* [PROBLEM TO WORK ON]:
Print every line below without adding or leaving out a single word.

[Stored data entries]
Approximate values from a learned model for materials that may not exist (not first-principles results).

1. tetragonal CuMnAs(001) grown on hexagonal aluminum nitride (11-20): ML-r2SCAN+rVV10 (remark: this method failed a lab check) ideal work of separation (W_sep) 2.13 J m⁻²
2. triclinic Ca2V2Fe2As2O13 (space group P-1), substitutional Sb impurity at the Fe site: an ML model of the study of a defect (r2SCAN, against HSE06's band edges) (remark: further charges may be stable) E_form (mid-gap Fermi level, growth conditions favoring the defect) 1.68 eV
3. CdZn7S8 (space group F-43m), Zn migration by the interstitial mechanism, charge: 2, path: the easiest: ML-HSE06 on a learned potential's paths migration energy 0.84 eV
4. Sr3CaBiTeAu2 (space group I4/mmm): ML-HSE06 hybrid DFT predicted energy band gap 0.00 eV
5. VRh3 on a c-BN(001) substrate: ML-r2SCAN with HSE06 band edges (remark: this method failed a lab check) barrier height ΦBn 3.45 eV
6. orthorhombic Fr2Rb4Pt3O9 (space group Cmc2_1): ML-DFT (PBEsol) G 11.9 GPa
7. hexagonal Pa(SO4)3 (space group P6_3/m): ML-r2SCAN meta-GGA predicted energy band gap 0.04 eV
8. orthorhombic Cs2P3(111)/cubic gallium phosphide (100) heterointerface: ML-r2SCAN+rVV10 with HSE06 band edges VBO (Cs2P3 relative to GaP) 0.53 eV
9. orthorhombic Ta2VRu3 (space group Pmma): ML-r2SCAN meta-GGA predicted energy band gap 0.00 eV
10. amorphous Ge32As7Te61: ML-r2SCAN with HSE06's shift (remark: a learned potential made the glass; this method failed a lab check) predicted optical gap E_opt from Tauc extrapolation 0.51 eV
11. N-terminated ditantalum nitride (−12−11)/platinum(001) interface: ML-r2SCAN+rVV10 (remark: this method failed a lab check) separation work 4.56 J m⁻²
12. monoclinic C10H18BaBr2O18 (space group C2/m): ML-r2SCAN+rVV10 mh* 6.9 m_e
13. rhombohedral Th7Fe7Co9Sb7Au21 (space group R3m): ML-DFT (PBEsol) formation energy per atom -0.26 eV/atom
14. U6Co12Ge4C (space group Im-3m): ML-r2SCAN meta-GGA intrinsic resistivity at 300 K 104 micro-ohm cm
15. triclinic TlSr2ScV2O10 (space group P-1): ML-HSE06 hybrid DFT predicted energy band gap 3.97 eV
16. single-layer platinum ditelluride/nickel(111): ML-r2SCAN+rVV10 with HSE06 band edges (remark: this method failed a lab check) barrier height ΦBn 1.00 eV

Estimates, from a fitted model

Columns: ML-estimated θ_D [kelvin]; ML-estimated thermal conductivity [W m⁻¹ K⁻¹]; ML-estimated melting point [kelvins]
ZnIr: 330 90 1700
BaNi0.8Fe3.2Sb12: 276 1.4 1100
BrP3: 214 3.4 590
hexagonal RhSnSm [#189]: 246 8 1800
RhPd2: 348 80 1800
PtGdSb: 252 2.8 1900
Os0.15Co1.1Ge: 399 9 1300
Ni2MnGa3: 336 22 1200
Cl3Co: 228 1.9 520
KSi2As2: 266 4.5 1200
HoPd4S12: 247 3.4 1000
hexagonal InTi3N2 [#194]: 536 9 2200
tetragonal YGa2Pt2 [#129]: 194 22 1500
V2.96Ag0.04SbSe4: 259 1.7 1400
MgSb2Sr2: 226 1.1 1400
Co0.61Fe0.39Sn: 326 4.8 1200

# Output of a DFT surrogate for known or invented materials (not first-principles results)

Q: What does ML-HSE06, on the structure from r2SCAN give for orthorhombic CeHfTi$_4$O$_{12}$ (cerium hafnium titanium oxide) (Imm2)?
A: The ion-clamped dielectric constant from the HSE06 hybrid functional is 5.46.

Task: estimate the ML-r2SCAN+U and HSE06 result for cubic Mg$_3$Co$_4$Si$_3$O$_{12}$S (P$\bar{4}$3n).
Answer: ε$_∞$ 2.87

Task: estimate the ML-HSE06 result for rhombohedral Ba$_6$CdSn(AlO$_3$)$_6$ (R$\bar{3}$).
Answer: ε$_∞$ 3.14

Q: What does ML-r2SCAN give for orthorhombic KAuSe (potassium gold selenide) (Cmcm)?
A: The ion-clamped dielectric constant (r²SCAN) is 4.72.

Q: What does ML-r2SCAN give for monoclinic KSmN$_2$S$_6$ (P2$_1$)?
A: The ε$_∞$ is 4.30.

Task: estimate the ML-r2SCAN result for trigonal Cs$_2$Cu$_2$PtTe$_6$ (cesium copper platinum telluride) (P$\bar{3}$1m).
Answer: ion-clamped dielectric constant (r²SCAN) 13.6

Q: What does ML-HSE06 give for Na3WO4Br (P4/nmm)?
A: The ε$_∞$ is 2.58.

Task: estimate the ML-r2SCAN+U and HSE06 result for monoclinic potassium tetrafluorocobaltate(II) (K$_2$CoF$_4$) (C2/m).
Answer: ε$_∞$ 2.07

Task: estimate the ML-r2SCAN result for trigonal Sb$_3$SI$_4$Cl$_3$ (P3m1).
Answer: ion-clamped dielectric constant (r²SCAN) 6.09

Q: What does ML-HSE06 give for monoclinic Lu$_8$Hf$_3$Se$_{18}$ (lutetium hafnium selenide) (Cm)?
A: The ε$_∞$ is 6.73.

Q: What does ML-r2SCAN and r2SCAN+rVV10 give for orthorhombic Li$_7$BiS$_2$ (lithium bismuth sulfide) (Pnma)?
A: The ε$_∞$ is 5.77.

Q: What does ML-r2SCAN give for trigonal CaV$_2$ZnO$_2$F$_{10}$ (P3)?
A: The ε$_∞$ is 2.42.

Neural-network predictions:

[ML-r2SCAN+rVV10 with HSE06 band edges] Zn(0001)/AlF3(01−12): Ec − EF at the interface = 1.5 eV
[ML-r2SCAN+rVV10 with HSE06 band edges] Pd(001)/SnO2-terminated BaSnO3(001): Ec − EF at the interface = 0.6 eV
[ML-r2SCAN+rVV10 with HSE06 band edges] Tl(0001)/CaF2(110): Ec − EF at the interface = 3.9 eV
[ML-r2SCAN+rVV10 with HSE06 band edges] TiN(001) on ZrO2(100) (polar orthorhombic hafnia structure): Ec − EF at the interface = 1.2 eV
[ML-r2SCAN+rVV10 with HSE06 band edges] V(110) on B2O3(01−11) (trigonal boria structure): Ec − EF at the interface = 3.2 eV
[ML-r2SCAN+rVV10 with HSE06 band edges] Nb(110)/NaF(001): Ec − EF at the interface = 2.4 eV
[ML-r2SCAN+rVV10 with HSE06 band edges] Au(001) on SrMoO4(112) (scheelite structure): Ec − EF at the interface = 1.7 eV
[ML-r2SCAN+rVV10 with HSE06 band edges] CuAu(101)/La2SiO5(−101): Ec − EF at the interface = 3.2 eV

* [WRITTEN REPLY]:
Approximate values from a learned model for materials that may not exist (not first-principles results).

1. tetragonal CuMnAs(001) grown on hexagonal aluminum nitride (11-20): ML-r2SCAN+rVV10 (remark: this method failed a lab check) ideal work of separation (W_sep) 2.13 J m⁻²
2. triclinic Ca2V2Fe2As2O13 (space group P-1), substitutional Sb impurity at the Fe site: an ML model of the study of a defect (r2SCAN, against HSE06's band edges) (remark: further charges may be stable) E_form (mid-gap Fermi level, growth conditions favoring the defect) 1.68 eV
3. CdZn7S8 (space group F-43m), Zn migration by the interstitial mechanism, charge: 2, path: the easiest: ML-HSE06 on a learned potential's paths migration energy 0.84 eV
4. Sr3CaBiTeAu2 (space group I4/mmm): ML-HSE06 hybrid DFT predicted energy band gap 0.00 eV
5. VRh3 on a c-BN(001) substrate: ML-r2SCAN with HSE06 band edges (remark: this method failed a lab check) barrier height ΦBn 3.45 eV
6. orthorhombic Fr2Rb4Pt3O9 (space group Cmc2_1): ML-DFT (PBEsol) G 11.9 GPa
7. hexagonal Pa(SO4)3 (space group P6_3/m): ML-r2SCAN meta-GGA predicted energy band gap 0.04 eV
8. orthorhombic Cs2P3(111)/cubic gallium phosphide (100) heterointerface: ML-r2SCAN+rVV10 with HSE06 band edges VBO (Cs2P3 relative to GaP) 0.53 eV
9. orthorhombic Ta2VRu3 (space group Pmma): ML-r2SCAN meta-GGA predicted energy band gap 0.00 eV
10. amorphous Ge32As7Te61: ML-r2SCAN with HSE06's shift (remark: a learned potential made the glass; this method failed a lab check) predicted optical gap E_opt from Tauc extrapolation 0.51 eV
11. N-terminated ditantalum nitride (−12−11)/platinum(001) interface: ML-r2SCAN+rVV10 (remark: this method failed a lab check) separation work 4.56 J m⁻²
12. monoclinic C10H18BaBr2O18 (space group C2/m): ML-r2SCAN+rVV10 mh* 6.9 m_e
13. rhombohedral Th7Fe7Co9Sb7Au21 (space group R3m): ML-DFT (PBEsol) formation energy per atom -0.26 eV/atom
14. U6Co12Ge4C (space group Im-3m): ML-r2SCAN meta-GGA intrinsic resistivity at 300 K 104 micro-ohm cm
15. triclinic TlSr2ScV2O10 (space group P-1): ML-HSE06 hybrid DFT predicted energy band gap 3.97 eV
16. single-layer platinum ditelluride/nickel(111): ML-r2SCAN+rVV10 with HSE06 band edges (remark: this method failed a lab check) barrier height ΦBn 1.00 eV

Estimates, from a fitted model

Columns: ML-estimated θ_D [kelvin]; ML-estimated thermal conductivity [W m⁻¹ K⁻¹]; ML-estimated melting point [kelvins]
ZnIr: 330 90 1700
BaNi0.8Fe3.2Sb12: 276 1.4 1100
BrP3: 214 3.4 590
hexagonal RhSnSm [#189]: 246 8 1800
RhPd2: 348 80 1800
PtGdSb: 252 2.8 1900
Os0.15Co1.1Ge: 399 9 1300
Ni2MnGa3: 336 22 1200
Cl3Co: 228 1.9 520
KSi2As2: 266 4.5 1200
HoPd4S12: 247 3.4 1000
hexagonal InTi3N2 [#194]: 536 9 2200
tetragonal YGa2Pt2 [#129]: 194 22 1500
V2.96Ag0.04SbSe4: 259 1.7 1400
MgSb2Sr2: 226 1.1 1400
Co0.61Fe0.39Sn: 326 4.8 1200

# Output of a DFT surrogate for known or invented materials (not first-principles results)

Q: What does ML-HSE06, on the structure from r2SCAN give for orthorhombic CeHfTi$_4$O$_{12}$ (cerium hafnium titanium oxide) (Imm2)?
A: The ion-clamped dielectric constant from the HSE06 hybrid functional is 5.46.

Task: estimate the ML-r2SCAN+U and HSE06 result for cubic Mg$_3$Co$_4$Si$_3$O$_{12}$S (P$\bar{4}$3n).
Answer: ε$_∞$ 2.87

Task: estimate the ML-HSE06 result for rhombohedral Ba$_6$CdSn(AlO$_3$)$_6$ (R$\bar{3}$).
Answer: ε$_∞$ 3.14

Q: What does ML-r2SCAN give for orthorhombic KAuSe (potassium gold selenide) (Cmcm)?
A: The ion-clamped dielectric constant (r²SCAN) is 4.72.

Q: What does ML-r2SCAN give for monoclinic KSmN$_2$S$_6$ (P2$_1$)?
A: The ε$_∞$ is 4.30.

Task: estimate the ML-r2SCAN result for trigonal Cs$_2$Cu$_2$PtTe$_6$ (cesium copper platinum telluride) (P$\bar{3}$1m).
Answer: ion-clamped dielectric constant (r²SCAN) 13.6

Q: What does ML-HSE06 give for Na3WO4Br (P4/nmm)?
A: The ε$_∞$ is 2.58.

Task: estimate the ML-r2SCAN+U and HSE06 result for monoclinic potassium tetrafluorocobaltate(II) (K$_2$CoF$_4$) (C2/m).
Answer: ε$_∞$ 2.07

Task: estimate the ML-r2SCAN result for trigonal Sb$_3$SI$_4$Cl$_3$ (P3m1).
Answer: ion-clamped dielectric constant (r²SCAN) 6.09

Q: What does ML-HSE06 give for monoclinic Lu$_8$Hf$_3$Se$_{18}$ (lutetium hafnium selenide) (Cm)?
A: The ε$_∞$ is 6.73.

Q: What does ML-r2SCAN and r2SCAN+rVV10 give for orthorhombic Li$_7$BiS$_2$ (lithium bismuth sulfide) (Pnma)?
A: The ε$_∞$ is 5.77.

Q: What does ML-r2SCAN give for trigonal CaV$_2$ZnO$_2$F$_{10}$ (P3)?
A: The ε$_∞$ is 2.42.

Neural-network predictions:

[ML-r2SCAN+rVV10 with HSE06 band edges] Zn(0001)/AlF3(01−12): Ec − EF at the interface = 1.5 eV
[ML-r2SCAN+rVV10 with HSE06 band edges] Pd(001)/SnO2-terminated BaSnO3(001): Ec − EF at the interface = 0.6 eV
[ML-r2SCAN+rVV10 with HSE06 band edges] Tl(0001)/CaF2(110): Ec − EF at the interface = 3.9 eV
[ML-r2SCAN+rVV10 with HSE06 band edges] TiN(001) on ZrO2(100) (polar orthorhombic hafnia structure): Ec − EF at the interface = 1.2 eV
[ML-r2SCAN+rVV10 with HSE06 band edges] V(110) on B2O3(01−11) (trigonal boria structure): Ec − EF at the interface = 3.2 eV
[ML-r2SCAN+rVV10 with HSE06 band edges] Nb(110)/NaF(001): Ec − EF at the interface = 2.4 eV
[ML-r2SCAN+rVV10 with HSE06 band edges] Au(001) on SrMoO4(112) (scheelite structure): Ec − EF at the interface = 1.7 eV
[ML-r2SCAN+rVV10 with HSE06 band edges] CuAu(101)/La2SiO5(−101): Ec − EF at the interface = 3.2 eV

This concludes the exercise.